What is expected
In the entries below, find the line containing "## BaAg2GeSeS3 (P1, triclinic), (10-1)" and the line containing "E_vac − E_VBM: 3.4 eV". Copy those two lines and everything between them exactly, and only that.

Data extract
DFT results

## Li2Ti6O13 (C2/m, monoclinic), carbon atom occupying an oxygen lattice site (C_O), lattice site 4i, frac. coords [0.3, 0, 0.57]
r2SCAN with HSE06 band edges results
remark: further charges may be stable
(4+/2-) CTL above the VBM: 3.13 eV
(4+/2-) CTL below the CBM: 1.50 eV

## La3Cu3Sb4 (I-43d, cubic), interstitial antimony (Sb_i), growth conditions most conducive to defect formation
r2SCAN with HSE06 band edges results
midgap formation energy: 3.92 eV

## BaAgSF (P4/nmm), F on S's site, in the growth that favours it most
r2SCAN with HSE06 band edges results
remark: further charges may be stable
midgap formation energy: 1.72 eV

## Cs2Te2 (Pbam, orthorhombic), tellurium vacancy defect (Vac_Te), growth conditions most conducive to defect formation
r2SCAN+rVV10 with HSE06 band edges results
ΔE_f(q = 0) with the Fermi energy at the VBM: 0.63 eV
ΔE_f(q = -1) with the Fermi energy at the VBM: 2.04 eV
ΔE_f(q = -2) with the Fermi energy at the VBM: 3.79 eV

## 2H-WSe2, niobium atom occupying a tungsten lattice site (Nb_W), growth conditions most conducive to defect formation
r2SCAN+rVV10 with HSE06 band edges results
ΔE_f(q = 0) with the Fermi energy at the VBM: 0.31 eV
ΔE_f(q = -1) with the Fermi energy at the VBM: 0.40 eV

## Sc4Ir3Zn (R-3m, rhombohedral), (0001) surface plane, top layer a half layer of Zn, then Sc
DFT (r2SCAN) results
vertical relaxation of surface zinc (negative towards the centre of the slab): -0.33 angstrom

## M'-LuTaO4 (P2/c, monoclinic), manganese atom occupying a tantalum lattice site (Mn_Ta)
r2SCAN with HSE06 band edges results
remark: further charges may be stable
E_ZPL (hole capture, initial charge -2): 3.50 eV
relaxation energy for hole capture in charge state -2: 1.25 eV
avg. phonon energy (h⁺ capture at q = -2): 54 meV
Huang–Rhys factor (lower bound) for hole capture in the -2 charge state: 23.4
crossing-point barrier for nonradiative multiphonon hole capture by the center in charge state -2: 1.02 eV
free-to-bound emission peak (radiative hole capture, initial q = -2): 2.25 eV

## double perovskite Ba2ZnMoO6, potassium atom occupying a barium lattice site (K_Ba)
r2SCAN with HSE06 band edges results
no. of unpaired electrons for defect charge +1: 0.00
no. of unpaired electrons for defect charge 0: 1
no. of unpaired electrons for defect charge -1: 0.00

## BaAg2GeSeS3 (P1, triclinic), (10-1) surface plane, top layer a half layer of Ba, then S, from the bulk band edges
hybrid DFT (HSE06) results
E_vac − E_VBM: 3.4 eV

## MgCd4Te5 (R3m, rhombohedral), nitrogen atom occupying a tellurium lattice site (N_Te), Wyckoff 3a (0, 0, 0.35), at the chemical potential limit that most favors the defect
r2SCAN+rVV10 with HSE06 band edges results
ΔE_f(q = +1) with the Fermi energy at the VBM: 3.23 eV
ΔE_f(q = 0) with the Fermi energy at the VBM: 2.68 eV
ΔE_f(q = -1) with the Fermi energy at the VBM: 2.77 eV

## Al2Mo3O12 (Pbcn, orthorhombic), silicon atom occupying an aluminum lattice site (Si_Al)
r2SCAN with HSE06 band edges results
remark: further charges may be stable
(+/0) CTL above the VBM: 3.66 eV
(+/0) CTL below the CBM: 1.62 eV

## zinc-blende ZnTe, tungsten hopping between interstitial positions, neutral, unpaired electrons: 4
RPA+ on HSE06's orbitals results
remark: The search reached its limit of time before it had tried every likely hop, so a lower path is likelier than usual; this method missed its lab check
migration energy barrier for 3D percolation: 0.77 eV

## TaVTe4 (P2/m, monoclinic)
r2SCAN+rVV10 results
cell volume per atom: 28 Å³/atom

## GaVO4 (Cmcm), interstitial Ga
hybrid DFT (HSE06) results
remark: further charges may be stable
(0/-) CTL above the VBM: 4.12 eV
(0/-) CTL below the CBM: 0.65 eV

## BiV0.75As0.25O4 (I41/a), random alloy
DFT (r2SCAN) results
average first-neighbour V–O interatomic distance: 1.72 angstrom
average first-neighbour As–O interatomic distance: 1.70 angstrom

## Cs2PtCl4 (P4/mmm, tetragonal), (100) surface plane, top layer a half layer of Cs, then 2 Cl, from the bulk band edges
r2SCAN+rVV10 results
electron affinity (EA): 2.0 eV

## CdInAsS (R3m, rhombohedral), neutral indium vacancy defect (Vac_In), indium-rich environment
r2SCAN+rVV10 results
unrelaxed E_form: 4.66 eV

## NaSmSe2 (R-3m, rhombohedral), terbium atom occupying a sodium lattice site (Tb_Na), growth conditions most conducive to defect formation
r2SCAN+rVV10 with HSE06 band edges results
remark: further charges may be stable
ΔE_f(q = +2) with the Fermi energy at the VBM: -3.98 eV
ΔE_f(q = +1) with the Fermi energy at the VBM: -1.58 eV
ΔE_f(q = 0) with the Fermi energy at the VBM: 0.92 eV

## YNiCu4 (P-6m2, hexagonal), (10-11) surface plane, top layer a half layer of Cu, then YCu2 and, on the other side, top layer a half layer of Cu, then Cu and Ni
DFT (r2SCAN) results
average surface energy: 1.72 J m⁻²
mean direction-averaged surface stress (tensile positive): 1.4 N/m

## stannite Cu2ZnSiS4 (I-42m, tetragonal), aluminum atom occupying a zinc lattice site (Al_Zn), growth conditions most conducive to defect formation
r2SCAN with HSE06 band edges results
ΔE_f(q = +1) with the Fermi energy at the VBM: -0.33 eV
ΔE_f(q = 0) with the Fermi energy at the VBM: 1.96 eV
ΔE_f(q = -1) with the Fermi energy at the VBM: 4.38 eV

## Ca2ScMoO6 (P21/c), (10-1) surface, ending in O over O and O
r2SCAN+U results
calculated band gap energy at the crystal face: 0.76 eV

## Cd3ZnTe4 (P-43m, cubic), zinc on the cadmium site (Zn_Cd), growth conditions most conducive to defect formation
r2SCAN+rVV10 with HSE06 band edges results
ΔE_f(q = 0) with the Fermi energy at the VBM: 0.04 eV

## Ba2TiNbO6 (Fm-3m, cubic), (100) surface plane, top layer Ba2O2, then TiNbO4 and, on the other side, top layer TiNbO4, then Ba2O2
DFT (r2SCAN) results
average surface energy: 1.21 J m⁻²
mean direction-averaged surface stress (tensile positive): 2.4 N/m

## monoclinic HfO2, defect pair of a carbon atom occupying an oxygen lattice site and a lanthanum atom occupying a hafnium lattice site (C_O–La_Hf)
PBE0 results
E_bind (energy released on pairing) for C_O^4+ + La_Hf^- -> (C_O-La_Hf)^3+: 1.77 eV
E_bind (energy released on pairing) for C_O^3+ + La_Hf^- -> (C_O-La_Hf)^2+: 1.35 eV
E_bind (energy released on pairing) for C_O^+ + La_Hf^- -> (C_O-La_Hf)^0: 0.95 eV
E_bind (energy released on pairing) for C_O^0 + La_Hf^- -> (C_O-La_Hf)^-: 0.82 eV
E_bind (energy released on pairing) for C_O^- + La_Hf^- -> (C_O-La_Hf)^2-: -0.01 eV
E_bind (energy released on pairing) for C_O^2- + La_Hf^- -> (C_O-La_Hf)^3-: -0.92 eV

Answer box
## BaAg2GeSeS3 (P1, triclinic), (10-1) surface plane, top layer a half layer of Ba, then S, from the bulk band edges
hybrid DFT (HSE06) results
E_vac − E_VBM: 3.4 eV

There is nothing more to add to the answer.